Task to carry out:
Starting at the top of the entries below, set down every line exactly, please, until you reach the line with "- CuSe3TlZr (space", which is included too.

Dataset entries:
______________________________

- FeGeNb (space group Pnma), (010) surface plane, 7.6 Å film: HSE06 work function 4.44 eV
- Sn3TeSe3 (space group P21/m), neutral Se-on-Te antisite, 28-atom cell, from the pure elements: r2SCAN+rVV10+SOC (remark: doubtful: it includes the strain energy of another functional's geometry) E_f -0.34 eV
- CaCo2P2 (space group P4/nmm), (100) surface plane, 11.5 Å film: HSE06 (remark: doubtful: it includes the strain energy of another functional's geometry) surface energy 1.15 J m-2
- CuSe3TlZr (space group Cmcm), (110) surface plane, 3.7 Å film: PBEsol electron affinity 4.37 eV
- Br6Mn2Pb (space group C2/m), free-standing 2D crystal, 2 layers: rVV10 electron affinity 4.54 eV
- Zr4ZnInC2 (space group P-6m2): HISS DOS within ~0.4 eV of EF 0.379 states/eV per atom
- CdKP2Rb3 (space group R3m): PBEsol longitudinal wave velocity of the polycrystalline aggregate 2.979 km/s, polycrystalline shear wave velocity 1.600 km/s, ΘD (elastic) 157.9 K
- CoGaMo (space group F-43m), (110) surface plane, 11.8 Å film: r2SCAN work function 4.47 eV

______________________________

Result of this task:
- FeGeNb (space group Pnma), (010) surface plane, 7.6 Å film: HSE06 work function 4.44 eV
- Sn3TeSe3 (space group P21/m), neutral Se-on-Te antisite, 28-atom cell, from the pure elements: r2SCAN+rVV10+SOC (remark: doubtful: it includes the strain energy of another functional's geometry) E_f -0.34 eV
- CaCo2P2 (space group P4/nmm), (100) surface plane, 11.5 Å film: HSE06 (remark: doubtful: it includes the strain energy of another functional's geometry) surface energy 1.15 J m-2
- CuSe3TlZr (space group Cmcm), (110) surface plane, 3.7 Å film: PBEsol electron affinity 4.37 eV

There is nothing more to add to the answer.